## [Assignment]
From the following material, say how many lines have "what" in them; write only the number.

## [The data]
______

Surrogate-model predictions

When P212121 BaSiO3(001) on C2/m Ga2O3(100) is calculated with surrogate r²SCAN+rVV10, the separation work is 1.1 J m⁻².

We ran surrogate r²SCAN+rVV10 on Pnma Ca₂Si(011) with a Pnma YAlO₃(100) overlayer and found that its separation work is 1.4 J m⁻².

When Pnma SrHfO₃(101) with a Fm-3m NaBr(100) overlayer is calculated with surrogate r²SCAN+rVV10, the separation work is 1 J m⁻².

We ran surrogate r²SCAN+rVV10 on R-3 CaSnO3(10-14) on Cmc21 Bi2GeO5(110) and found that its separation work is 1.4 J m⁻².

We ran surrogate r²SCAN+rVV10 on I4/m Ti5Te4(100) on I4/mmm TiAl3(112) and found that its separation work is 1 J m⁻².

We ran surrogate r²SCAN+rVV10 on P-3m1 SnS₂(0001) with a P6₃/mmc AgAlO₂(10-10) overlayer and found that its separation work is 0.3 J m⁻².

When P-4m2 Ga₂AsP(100) [zincblende (110)] with an I-43d Cu₁₅Si₄(110) overlayer is calculated with surrogate r²SCAN+rVV10 (remark: this method failed a lab check: work of separation), the separation work is 1.6 J m⁻².

We ran surrogate r²SCAN+rVV10 on F-43m ZnS(110) with a R-3c LaCuO₃(11-20) overlayer (remark: this method failed a lab check: work of separation) and found that its separation work is 1.1 J m⁻².

When the Y(0001)/HfSi(111) interface is calculated with surrogate r²SCAN+rVV10 (remark: this method has passed no lab check, and failed one on pairs that react), the ideal work of separation (W_sep) is 2.7 J m⁻².

We ran surrogate r²SCAN+rVV10 on F-43m ZnS(100) with a Pmmn Cu₃Sn(001) overlayer (remark: this method failed a lab check: work of separation) and found that its separation work is 0.9 J m⁻².

We ran surrogate r²SCAN+rVV10 on P63/mmc Ta2AlC(0001) on R-3 CaSnO3(01-12) (remark: this method failed a lab check: work of separation) and found that its separation work is 2.8 J m⁻².

We ran surrogate r²SCAN+rVV10 on the Zr(0001)/CaMoO₄(001) interface (remark: this method failed a lab check: a work of adhesion's change between two substrates) and found that its ideal work of separation (W_sep) is 2.8 J m⁻².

Approximate values: calculated results with some random noise added.

For Sb in place of N at the interface of AlN on GaN(0001) (2.85×10¹⁴ per cm²), approximate HSE06 gives the segregation energy (from the interior of GaN) as 0.04 eV.
When As in place of P at the interface of In0.5Al0.5P on In0.5Ga0.5P(001) (1.55×10¹⁴ per cm²) is treated with approximate r²SCAN, the segregation energy (from the interior of In0.5Al0.5P) is about -0.05 eV.
For a system consisting of interstitial Br at the Si/Si<sub>0.75</sub>Ge<sub>0.25</sub>(001) interface (1.66×10¹⁴ cm⁻²) (remark: the alloy is an ordered stand-in), the approximate r²SCAN segregation energy (from the interior of Si) is about 0.04 eV.
At the approximate HSE06 level, the segregation energy (from the interior of Al0.25Ga0.75N) for Bi in place of N at the interface of Al0.25Ga0.75N on GaN(0001) (2.85×10¹⁴ per cm²) is about -0.4 eV.
The approximate HSE06 functional places the segregation energy (from the interior of Si) for In_Ge or In_Si at the Si<sub>0.5</sub>Ge<sub>0.5</sub>/Si(111) interface (1.95×10¹⁴ cm⁻²) (remark: the alloy is an ordered stand-in) at -0.2 eV.
The short answer is that the approximate HSE06 segregation energy (from the interior of Ge) for Br in an interfacial interstitial site of the Ge-on-Si(111) heterostructure (1.95×10¹⁴ cm⁻²) (remark: another sort of site lies lower) is about -0.03 eV.
For In in place of Ge or Si at the interface of Si0.75Ge0.25 on Si(110) (0.6×10¹⁴ per cm²) (remark: the alloy is an ordered stand-in), the segregation energy (from the interior of Si) at the approximate r²SCAN level of theory is about -0.15 eV.
For a substitutional Mg impurity (Al or Ga site) at the AlN/GaN(0001) interface (2.85×10¹⁴ cm⁻²), we find the approximate HSE06 segregation energy (from the interior of AlN) to be about -0.19 eV.
Within the approximate HSE06 approximation, the segregation energy (from the interior of In0.5Ga0.5As) for C substituting for As at the In<sub>0.5</sub>Al<sub>0.5</sub>As/In<sub>0.5</sub>Ga<sub>0.5</sub>As(001) heterointerface (1.44×10¹⁴ cm⁻²) takes the value -0.2 eV.
Question: For S in place of As or P at the interface of In0.5Ga0.5As on InP(001) (1.43×10¹⁴ per cm²), what is the segregation energy (from the interior of InP) in approximate r²SCAN? Answer: -0.02 eV.
Note on Te substituting for P at the In<sub>0.5</sub>Al<sub>0.5</sub>P/In<sub>0.5</sub>Ga<sub>0.5</sub>P(001) heterointerface (0.78×10¹⁴ cm⁻²): segregation energy (from the interior of In0.5Ga0.5P) with approximate r²SCAN is about 0.0 eV.
Property: segregation energy (from the interior of Al0.5Ga0.5As); system: Sb substituting for As at the Al<sub>0.5</sub>Ga<sub>0.5</sub>As/GaAs(001) heterointerface (1.56×10¹⁴ cm⁻²); approximate r²SCAN value: about -0.15 eV.
For reference, the approximate r²SCAN segregation energy (from the interior of Al0.25Ga0.75N) for B in place of Al or Ga at the interface of Al0.25Ga0.75N on GaN(0001) (2.85×10¹⁴ per cm²) is 0.00 eV.
The approximate r²SCAN value of the segregation energy (from the interior of GaAs) for the copper interstitial at the interface between In<sub>0.25</sub>Ga<sub>0.75</sub>As and the GaAs(001) substrate (1.56×10¹⁴ cm⁻²) is about -0.15 eV.
Question: For Pb incorporated on Ge or Si sites at the boundary between the Ge layer and the underlying Si(001) (1.69×10¹⁴ cm⁻²), what is the segregation energy (from the interior of Si) in approximate r²SCAN? Answer: about -0.08 eV.
Within the approximate r²SCAN approximation, the segregation energy (from the interior of Si0.75Ge0.25) for Be in place of Ge or Si at the interface of Si on Si0.75Ge0.25(001) (0.83×10¹⁴ per cm²) (remark: the alloy is an ordered stand-in) takes the value about 0.0 eV.

Estimated by a model fitted to DFT

ML-estimated HSE06 predicts that substitutional Y on the Hf site in the first coordination shell of Fe substituting for Hf in monoclinic HfO2 in P21/c (remark: shallow levels aren't counted) has a +1/0 level relative to the VBM of 0.49 eV.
Surrogate-model predictions

## CoAl(110)–TiO₂(101) (anatase structure) interface
estimated r2SCAN+rVV10 results
remark: this method failed a lab check: a work of adhesion's change between two substrates
ideal work of separation (W_sep): 1.11 J m⁻²

## TmTl(111) on a SrMg₂N₂(0001) substrate
estimated r2SCAN+rVV10 results
remark: this method failed a lab check: work of separation
separation work: 1.38 J m⁻²

## Sr(111)–Ta₂O₅(100) (B-type pentoxide type) interface
estimated r2SCAN+rVV10 results
remark: this method failed a lab check: a work of adhesion's change between two substrates
ideal work of separation (W_sep): 1.35 J m⁻²

## AlTi₄N₃(0001) on a ZnSiN₂(010) substrate
estimated r2SCAN+rVV10 results
remark: this method failed a lab check: work of separation
separation work: 3.77 J m⁻²

## Co₂FeSi(110) on a bcc W(111) substrate
estimated r2SCAN+rVV10 results
separation work: 5.22 J m⁻²

## La₁₀Si₈O₃(101̄0) on a Cu₃Ge(100) substrate
estimated r2SCAN+rVV10 results
separation work: 2.11 J m⁻²

## Ir₂P(111) on an Al(110) substrate
estimated r2SCAN+rVV10 results
separation work: 3.9 J m⁻²

## SmRh(111) on an ε-GaSe(0001) substrate
estimated r2SCAN+rVV10 results
remark: this method failed a lab check: work of separation
separation work: 1.17 J m⁻²

## P63/mmc Tm(0001) on Pm-3m TiRu(110)
estimated r2SCAN+rVV10 results
separation work: 3.63 J m⁻²

## P-3m1 Ni2In3(0001) on R-3m RbLaS2(0001)
estimated r2SCAN+rVV10 results
remark: this method failed a lab check: work of separation
separation work: 0.32 J m⁻²

## Pnma IrSi(010) on P42/mnm RuO2(101)
estimated r2SCAN+rVV10 results
separation work: 2.93 J m⁻²

## C2/m Ni3Sn4(001) on Fm-3m VH2(110)
estimated r2SCAN+rVV10 results
separation work: 2.23 J m⁻²

## Bi₂GeO₅(100) on a hexagonal GaN(112̄0) substrate
estimated r2SCAN+rVV10 results
separation work: 2.66 J m⁻²

## TaO₂(100) on a Ti(0001) substrate
estimated r2SCAN+rVV10 results
separation work: 4.01 J m⁻²

## AlTi₄N₃(0001) on a RuAl(110) substrate
estimated r2SCAN+rVV10 results
separation work: 5.29 J m⁻²

## Imm2 Cu2SnTe3(101) on P63/mmc Mo2GaC(0001)
estimated r2SCAN+rVV10 results
separation work: 2.8 J m⁻²

## LiTl(110) on a RbGeI₃(110) substrate
estimated r2SCAN+rVV10 results
remark: this method failed a lab check: work of separation
separation work: 0.42 J m⁻²

## Sc₅Ge₃(101̄0) on a LaH₂(110) substrate
estimated r2SCAN+rVV10 results
separation work: 1.59 J m⁻²

## RhTe(101̄0) on a NaCl(100) substrate
estimated r2SCAN+rVV10 results
remark: this method failed a lab check: work of separation
separation work: 0.21 J m⁻²

## Hf₅Si₃(101̄0) on a MgGeN₂(010) substrate
estimated r2SCAN+rVV10 results
remark: this method failed a lab check: work of separation
separation work: 3.09 J m⁻²

## TiAl₃(112) on an Ir₂Si(001) substrate
estimated r2SCAN+rVV10 results
separation work: 4.31 J m⁻²

## Ir(111) on a BeO(0001)A substrate
estimated r2SCAN+rVV10 results
remark: this method failed a lab check: work of separation
separation work: 1.91 J m⁻²

## CrB₄(100) on an AgGaSe₂(110) substrate
estimated r2SCAN+rVV10 results
remark: this method failed a lab check: work of separation
separation work: 2.62 J m⁻²

## Hf₂Si(001) on a Mo₃Al₂C(100) substrate
estimated r2SCAN+rVV10 results
separation work: 5.2 J m⁻²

Surrogate-model predictions

4H-SiC (P6$_3$mc), (F$_{\mathrm{C}}$ + Mg$_{\mathrm{Si}}$) complex / ML-DFT-HSE06 / binding energy (positive if they attract) (F_C(+1) + Mg_Si(-2) → F_C–Mg_Si(-1)): 2.83 eV
diamond cubic Si (Fd-3m), interstitial N next to interstitial Na / ML-estimated DFT-HSE06 / binding energy (positive if they attract) (N_i(0) + Na_i(+1) → N_i–Na_i(+1)): 0.6 eV
orthorhombic HfO$_2$ (Pca2$_1$), (Zr$_{\mathrm{Hf}}$ + K$_{\mathrm{i}}$) complex / estimated DFT-HSE06 / binding energy (positive if they attract) (between neutral defects): 0.5 eV
β-Si$_3$N$_4$, (Vac$_{\mathrm{N}}$ + Na$_{\mathrm{i}}$) complex / ML-predicted DFT-HSE06 / binding energy (positive if they attract) (v_N(+1) + Na_i(+1) → v_N–Na_i(+2)): -0.13 eV
AlN (P63mc), Na migration by the vacancy mechanism, wurtzite, on Al's site, paired with a vacancy of Al, charge -5 / ML-predicted DFT-HSE06 / migration barrier: 2.53 eV
α-Al$_2$O$_3$, (Be$_{\mathrm{Al}}$ + N$_{\mathrm{i}}$) complex / ML-estimated DFT-HSE06 / binding energy (positive if they attract) (Fermi level at mid-gap): 0.15 eV
monoclinic HfZrO$_4$ (Pc), (B$_{\mathrm{Hf}}$ + Ti$_{\mathrm{Hf}}$) complex, an ordered alloy / ML-DFT-HSE06 (remark: shallow levels aren't counted) / transition level above valence band (-1/-2): 3.95 eV
m-ZrO$_2$, (B$_{\mathrm{Zr}}$ + Cu$_{\mathrm{Zr}}$) complex / ML-predicted DFT-HSE06 (remark: shallow levels aren't counted) / transition level above valence band (+1/0): 0.76 eV
cubic ZrN (Fm-3m), vacancy-mediated vanadium diffusion on the N sublattice, rock-salt / ML-predicted DFT-r2SCAN / migration barrier: 3.92 eV
wurtzite GaN, (Mn$_{\mathrm{Ga}}$ + Mo$_{\mathrm{Ga}}$) complex / surrogate DFT-HSE06 (remark: shallow levels aren't counted) / transition level below conduction band (+2/+1): 1.86 eV
β-Ga2O3 (C2/m), As on O's site next to Li on Ga's site / estimated DFT-HSE06 / binding energy (positive if they attract) (As_O(+5) + Li_Ga(0) → As_O–Li_Ga(+5)): 6.2 eV
cubic GaP (F-43m), Ge interstitial migration, zinc-blende, 2+ charge state / ML-predicted DFT-HSE06 / migration barrier: 1.43 eV
cubic BAs (F-43m), (C$_{\mathrm{B}}$ + N$_{\mathrm{As}}$) complex / estimated DFT-HSE06 / binding energy (positive if they attract) (C_B(0) + N_As(-1) → C_B–N_As(-1)): 1.65 eV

Machine-learning estimates, not calculations

Within estimated r2SCAN+rVV10, a film of A15 Nb3Te(111) on cubic yttrium dihydride (111) is found to have a work of separation (WoS) of 2.06 J/m^2.
Within estimated r2SCAN+rVV10, a film of rhombohedral B13C2(01-12) on hexagonal potassium arsenide (10-10) (remark: this method failed a lab check: work of separation) is found to have a work of separation (WoS) of 0.93 J/m^2.
a film of tetragonal Hf3Ge(110) on hexagonal magnesium(10-10) was studied in estimated r2SCAN+rVV10, where its work of separation (WoS) equals 2.44 J/m^2.
Within estimated r2SCAN+rVV10, a film of fcc copper(111) on orthorhombic magnesium germanium nitride (120) (remark: this method failed a lab check: work of separation) is found to have a work of separation (WoS) of 2.03 J/m^2.
Within estimated r2SCAN+rVV10, a film of orthorhombic zirconium digermanide (010) on orthorhombic perovskite sodium magnesium fluoride (101) (remark: this method failed a lab check: work of separation) is found to have a work of separation (WoS) of 1.08 J/m^2.
a film of cubic lead titanate (110) on cubic cadmium fluoride (110) was studied in estimated r2SCAN+rVV10, where its work of separation (WoS) equals 1.44 J/m^2.
Within estimated r2SCAN+rVV10, Fm-3m Ag(111) on P63/mmc CuS(0001) is found to have a work of separation (WoS) of 1.32 J/m^2.
a film of monoclinic tantalum oxynitride (111) on emplectite BiCuS2(001) was studied in estimated r2SCAN+rVV10, where its work of separation (WoS) equals 0.81 J/m^2.
Within estimated r2SCAN+rVV10, Pc Ag2ZnSiS4(010) on Pmn21 Cu2MgSiS4(010) is found to have a work of separation (WoS) of 0.77 J/m^2.
Within estimated r2SCAN+rVV10, a film of rhombohedral HgIn(11-20) on orthorhombic Li2PdO2(001) (remark: this method failed a lab check: work of separation) is found to have a work of separation (WoS) of 0.53 J/m^2.
a film of orthorhombic Hf3AlN(021) on trigonal SrMg2N2(0001) was studied in estimated r2SCAN+rVV10 (remark: this method failed a lab check: work of separation), where its work of separation (WoS) equals 2.08 J/m^2.
Within estimated r2SCAN+rVV10, R-3m MoB2(10-14) on P4/nmm Ta2Se(001) is found to have a work of separation (WoS) of 0.78 J/m^2.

Surrogate-model predictions

Calculations on MgAu(110) (Pm-3m)/InSb(110) (F-43m) with ML-estimated r2SCAN+rVV10 (remark: this method failed a lab check: work of separation) yield a work of interfacial separation of 1.1 J/m².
Estimated by a model fitted to DFT

When the copper–vacancy pair moving on the yttrium sublattice in bixbyite Y2O3 (charge state -5) is calculated with ML-predicted DFT-r2SCAN, the migration barrier is 2.17 eV. When Se_i diffusion in bixbyite In2O3 (charge state +6) is calculated with ML-predicted DFT-HSE06, the migration barrier is 1.95 eV.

To the reader: each result here is what a machine-learned model estimates the named functional would give, not a calculation or measurement. Some random noise has been added.

Within the ML-hybrid DFT (HSE06) approximation, the binding energy (positive if they attract) (between neutral defects) for Se on N's site next to interstitial Cr in wurtzite AlN (P63mc) takes the value about 0.2 eV.
The ML-hybrid DFT (HSE06) data give the pairing energy (neutral defects, > 0 is attractive) for Bi on Sn's site next to interstitial Na in alpha-SnO (P4/nmm) as 0.47 eV.
Estimated relaxed separation work (lower of the values for leaving the impurity on the film or on the substrate) for the interface between Au(001) and TaN-terminated Ta2N(10-11) containing an amount of Al equivalent to 0.82 ML (remark: this method has passed no lab check, and failed one on pairs that react) (ML-r2SCAN+rVV10): about 2.55 J/m².
Density functional theory with ML-hybrid DFT (HSE06) puts the E_bind for neutral pair from neutral constituents (positive if bound) for a complex of Zn on the Ga site and Na in an interstitial position (Zn_Ga–Na_i) in zinc-blende gallium antimonide at 1.16 eV.
Here the dopant segregation energy (positive if the dopant prefers the semiconductor interior to every interface site) for the YRh2/Si(001) interface with the Hf interstitial (remark: an idealized interface) is given by ML-DFT (r2SCAN) as about -2.7 eV.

______

## [Response to the task]
3